- [Directions] Repeat the entries that appear below, exactly as they are given.

- [Given data]
Relaxed point defects in CsS (Immm)

Each is one defect in a periodic cell, named by the atoms that it adds and removes. Nearby atoms may have rearranged, and its site needn't be the most stable one. Unless it was free, the lattice is the bulk crystal's, which may come from another functional.

One interstitial H atom (Cs24HS24, charge +1), loosely relaxed in r2SCAN+rVV10:
49
Lattice="0 -8.8208 7.3872 0 -8.8208 -7.3872 15.2721 0 0" pbc="T T T"
H 1.352 -8.84 -5.217
S 0.02 -8.815 -4.87
S 4.952 -8.82 -4.741
S 10.233 -8.818 -4.75
Cs 12.589 -11.056 -3.682
Cs 7.62 -10.904 -3.705
Cs 7.619 -6.737 -3.703
Cs 12.586 -6.583 -3.678
Cs 2.713 -11.124 -3.617
Cs 2.704 -6.525 -3.616
S 0.068 -8.829 -2.81
S 5.032 -8.822 -2.637
S 10.213 -8.822 -2.644
S 7.626 -13.204 -1.052
S 12.707 -13.176 -1.054
S 12.706 -4.462 -1.053
S 7.626 -4.434 -1.052
S 2.555 -13.207 -1.022
S 2.553 -4.431 -1.024
Cs 15.248 -15.249 -0.179
Cs 15.245 -2.391 -0.174
Cs 5.111 -15.347 -0.026
Cs 10.157 -15.337 -0.033
Cs 0.002 -11.137 0.048
Cs 10.144 -11.111 0.039
Cs 0.001 -6.504 0.046
Cs 10.142 -6.531 0.037
Cs 5.11 -2.294 -0.025
Cs 10.156 -2.305 -0.03
Cs 5.11 -11.121 0.054
Cs 5.109 -6.519 0.05
S 12.731 -13.258 1.045
S 12.73 -4.388 1.046
S 2.522 -13.293 1.075
S 7.631 -13.254 1.053
S 2.521 -4.351 1.073
S 7.63 -4.391 1.053
S 0 -8.819 2.619
S 5.096 -8.818 2.648
S 10.171 -8.82 2.649
Cs 2.565 -10.908 3.686
Cs 7.636 -10.936 3.7
Cs 12.7 -10.913 3.679
Cs 2.565 -6.734 3.688
Cs 7.636 -6.706 3.702
Cs 12.699 -6.729 3.682
S 15.268 -8.822 4.72
S 5.092 -8.822 4.75
S 10.178 -8.823 4.751

One interstitial H atom (Cs24HS24, charge -1), loosely relaxed in r2SCAN+rVV10:
49
Lattice="0 -8.8208 7.3872 0 -8.8208 -7.3872 15.2721 0 0" pbc="T T T"
S 15.263 -8.838 -5.3
S 5.084 -8.848 -4.714
S 10.164 -8.848 -4.726
Cs 7.627 -10.96 -3.681
Cs 2.351 -10.823 -3.652
Cs 12.901 -10.824 -3.663
Cs 2.356 -6.857 -3.653
Cs 12.896 -6.856 -3.665
Cs 7.627 -6.742 -3.681
H 15.257 -8.835 -3.566
S 5.095 -8.85 -2.612
S 10.158 -8.85 -2.625
S 15.256 -8.834 -1.959
S 7.641 -13.297 -1.055
S 7.652 -4.412 -1.051
S 2.647 -13.238 -1.019
S 12.639 -13.238 -1.03
S 2.656 -4.447 -1.009
S 12.652 -4.443 -1.021
Cs 0.006 -15.259 -0.11
Cs 0.017 -2.424 -0.095
Cs 5.093 -15.416 0.035
Cs 10.192 -15.415 0.024
Cs 5.115 -11.142 -0.006
Cs 10.17 -11.139 -0.017
Cs 5.115 -6.562 -0.005
Cs 10.195 -6.562 -0.019
Cs 5.114 -2.289 0.042
Cs 10.192 -2.287 0.031
Cs 0.005 -11.279 0.2
Cs 0.016 -6.402 0.206
S 7.645 -13.287 1.048
S 2.659 -13.289 1.089
S 12.623 -13.286 1.078
S 2.671 -4.403 1.099
S 7.657 -4.435 1.054
S 12.634 -4.402 1.087
S 5.12 -8.856 2.645
S 10.183 -8.853 2.635
S 0.02 -8.846 2.676
Cs 2.565 -10.962 3.727
Cs 7.654 -10.984 3.68
Cs 12.74 -10.958 3.716
Cs 2.572 -6.742 3.725
Cs 7.651 -6.731 3.682
Cs 12.734 -6.741 3.715
S 5.136 -8.86 4.749
S 10.171 -8.856 4.739
S 0.016 -8.848 4.78

One interstitial H atom (Cs24HS24, atomic moments summing to 0.6 μB), loosely relaxed in r2SCAN+rVV10:
49
Lattice="0 -8.8208 7.3872 0 -8.8208 -7.3872 15.2721 0 0" pbc="T T T"
H 1.372 -8.826 -5.59
S 0.064 -8.82 -5.188
S 10.222 -8.819 -4.751
S 5.008 -8.82 -4.722
Cs 7.629 -10.913 -3.697
Cs 12.791 -10.916 -3.673
Cs 7.628 -6.729 -3.695
Cs 12.791 -6.727 -3.671
Cs 2.519 -10.966 -3.586
Cs 2.518 -6.679 -3.585
S 5.076 -8.824 -2.62
S 10.203 -8.822 -2.648
S 0.029 -8.824 -2.374
S 12.654 -13.184 -1.066
S 12.651 -4.455 -1.066
S 2.6 -13.218 -1.02
S 7.62 -13.221 -1.045
S 2.599 -4.421 -1.021
S 7.619 -4.418 -1.045
Cs 15.242 -15.204 -0.194
Cs 15.241 -2.438 -0.19
Cs 5.098 -15.357 0.018
Cs 10.162 -15.345 -0.004
Cs 5.094 -11.115 0.034
Cs 10.149 -11.101 0.007
Cs 5.093 -6.527 0.03
Cs 10.147 -6.541 0.005
Cs 5.096 -2.285 0.021
Cs 10.161 -2.297 -0.001
Cs 15.27 -11.152 0.072
Cs 15.269 -6.49 0.068
S 12.676 -13.243 1.039
S 12.675 -4.402 1.039
S 2.564 -13.281 1.083
S 7.63 -13.237 1.059
S 2.563 -4.365 1.082
S 7.628 -4.408 1.059
S -0.001 -8.819 2.631
S 10.163 -8.819 2.646
S 5.096 -8.819 2.657
Cs 2.555 -10.921 3.695
Cs 7.632 -10.94 3.705
Cs 12.705 -10.923 3.676
Cs 2.555 -6.72 3.697
Cs 7.632 -6.702 3.708
Cs 12.704 -6.718 3.678
S 10.173 -8.823 4.75
S 15.263 -8.822 4.734
S 5.094 -8.823 4.761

- [Task result]
Relaxed point defects in CsS (Immm)

Each is one defect in a periodic cell, named by the atoms that it adds and removes. Nearby atoms may have rearranged, and its site needn't be the most stable one. Unless it was free, the lattice is the bulk crystal's, which may come from another functional.

One interstitial H atom (Cs24HS24, charge +1), loosely relaxed in r2SCAN+rVV10:
49
Lattice="0 -8.8208 7.3872 0 -8.8208 -7.3872 15.2721 0 0" pbc="T T T"
H 1.352 -8.84 -5.217
S 0.02 -8.815 -4.87
S 4.952 -8.82 -4.741
S 10.233 -8.818 -4.75
Cs 12.589 -11.056 -3.682
Cs 7.62 -10.904 -3.705
Cs 7.619 -6.737 -3.703
Cs 12.586 -6.583 -3.678
Cs 2.713 -11.124 -3.617
Cs 2.704 -6.525 -3.616
S 0.068 -8.829 -2.81
S 5.032 -8.822 -2.637
S 10.213 -8.822 -2.644
S 7.626 -13.204 -1.052
S 12.707 -13.176 -1.054
S 12.706 -4.462 -1.053
S 7.626 -4.434 -1.052
S 2.555 -13.207 -1.022
S 2.553 -4.431 -1.024
Cs 15.248 -15.249 -0.179
Cs 15.245 -2.391 -0.174
Cs 5.111 -15.347 -0.026
Cs 10.157 -15.337 -0.033
Cs 0.002 -11.137 0.048
Cs 10.144 -11.111 0.039
Cs 0.001 -6.504 0.046
Cs 10.142 -6.531 0.037
Cs 5.11 -2.294 -0.025
Cs 10.156 -2.305 -0.03
Cs 5.11 -11.121 0.054
Cs 5.109 -6.519 0.05
S 12.731 -13.258 1.045
S 12.73 -4.388 1.046
S 2.522 -13.293 1.075
S 7.631 -13.254 1.053
S 2.521 -4.351 1.073
S 7.63 -4.391 1.053
S 0 -8.819 2.619
S 5.096 -8.818 2.648
S 10.171 -8.82 2.649
Cs 2.565 -10.908 3.686
Cs 7.636 -10.936 3.7
Cs 12.7 -10.913 3.679
Cs 2.565 -6.734 3.688
Cs 7.636 -6.706 3.702
Cs 12.699 -6.729 3.682
S 15.268 -8.822 4.72
S 5.092 -8.822 4.75
S 10.178 -8.823 4.751

One interstitial H atom (Cs24HS24, charge -1), loosely relaxed in r2SCAN+rVV10:
49
Lattice="0 -8.8208 7.3872 0 -8.8208 -7.3872 15.2721 0 0" pbc="T T T"
S 15.263 -8.838 -5.3
S 5.084 -8.848 -4.714
S 10.164 -8.848 -4.726
Cs 7.627 -10.96 -3.681
Cs 2.351 -10.823 -3.652
Cs 12.901 -10.824 -3.663
Cs 2.356 -6.857 -3.653
Cs 12.896 -6.856 -3.665
Cs 7.627 -6.742 -3.681
H 15.257 -8.835 -3.566
S 5.095 -8.85 -2.612
S 10.158 -8.85 -2.625
S 15.256 -8.834 -1.959
S 7.641 -13.297 -1.055
S 7.652 -4.412 -1.051
S 2.647 -13.238 -1.019
S 12.639 -13.238 -1.03
S 2.656 -4.447 -1.009
S 12.652 -4.443 -1.021
Cs 0.006 -15.259 -0.11
Cs 0.017 -2.424 -0.095
Cs 5.093 -15.416 0.035
Cs 10.192 -15.415 0.024
Cs 5.115 -11.142 -0.006
Cs 10.17 -11.139 -0.017
Cs 5.115 -6.562 -0.005
Cs 10.195 -6.562 -0.019
Cs 5.114 -2.289 0.042
Cs 10.192 -2.287 0.031
Cs 0.005 -11.279 0.2
Cs 0.016 -6.402 0.206
S 7.645 -13.287 1.048
S 2.659 -13.289 1.089
S 12.623 -13.286 1.078
S 2.671 -4.403 1.099
S 7.657 -4.435 1.054
S 12.634 -4.402 1.087
S 5.12 -8.856 2.645
S 10.183 -8.853 2.635
S 0.02 -8.846 2.676
Cs 2.565 -10.962 3.727
Cs 7.654 -10.984 3.68
Cs 12.74 -10.958 3.716
Cs 2.572 -6.742 3.725
Cs 7.651 -6.731 3.682
Cs 12.734 -6.741 3.715
S 5.136 -8.86 4.749
S 10.171 -8.856 4.739
S 0.016 -8.848 4.78

One interstitial H atom (Cs24HS24, atomic moments summing to 0.6 μB), loosely relaxed in r2SCAN+rVV10:
49
Lattice="0 -8.8208 7.3872 0 -8.8208 -7.3872 15.2721 0 0" pbc="T T T"
H 1.372 -8.826 -5.59
S 0.064 -8.82 -5.188
S 10.222 -8.819 -4.751
S 5.008 -8.82 -4.722
Cs 7.629 -10.913 -3.697
Cs 12.791 -10.916 -3.673
Cs 7.628 -6.729 -3.695
Cs 12.791 -6.727 -3.671
Cs 2.519 -10.966 -3.586
Cs 2.518 -6.679 -3.585
S 5.076 -8.824 -2.62
S 10.203 -8.822 -2.648
S 0.029 -8.824 -2.374
S 12.654 -13.184 -1.066
S 12.651 -4.455 -1.066
S 2.6 -13.218 -1.02
S 7.62 -13.221 -1.045
S 2.599 -4.421 -1.021
S 7.619 -4.418 -1.045
Cs 15.242 -15.204 -0.194
Cs 15.241 -2.438 -0.19
Cs 5.098 -15.357 0.018
Cs 10.162 -15.345 -0.004
Cs 5.094 -11.115 0.034
Cs 10.149 -11.101 0.007
Cs 5.093 -6.527 0.03
Cs 10.147 -6.541 0.005
Cs 5.096 -2.285 0.021
Cs 10.161 -2.297 -0.001
Cs 15.27 -11.152 0.072
Cs 15.269 -6.49 0.068
S 12.676 -13.243 1.039
S 12.675 -4.402 1.039
S 2.564 -13.281 1.083
S 7.63 -13.237 1.059
S 2.563 -4.365 1.082
S 7.628 -4.408 1.059
S -0.001 -8.819 2.631
S 10.163 -8.819 2.646
S 5.096 -8.819 2.657
Cs 2.555 -10.921 3.695
Cs 7.632 -10.94 3.705
Cs 12.705 -10.923 3.676
Cs 2.555 -6.72 3.697
Cs 7.632 -6.702 3.708
Cs 12.704 -6.718 3.678
S 10.173 -8.823 4.75
S 15.263 -8.822 4.734
S 5.094 -8.823 4.761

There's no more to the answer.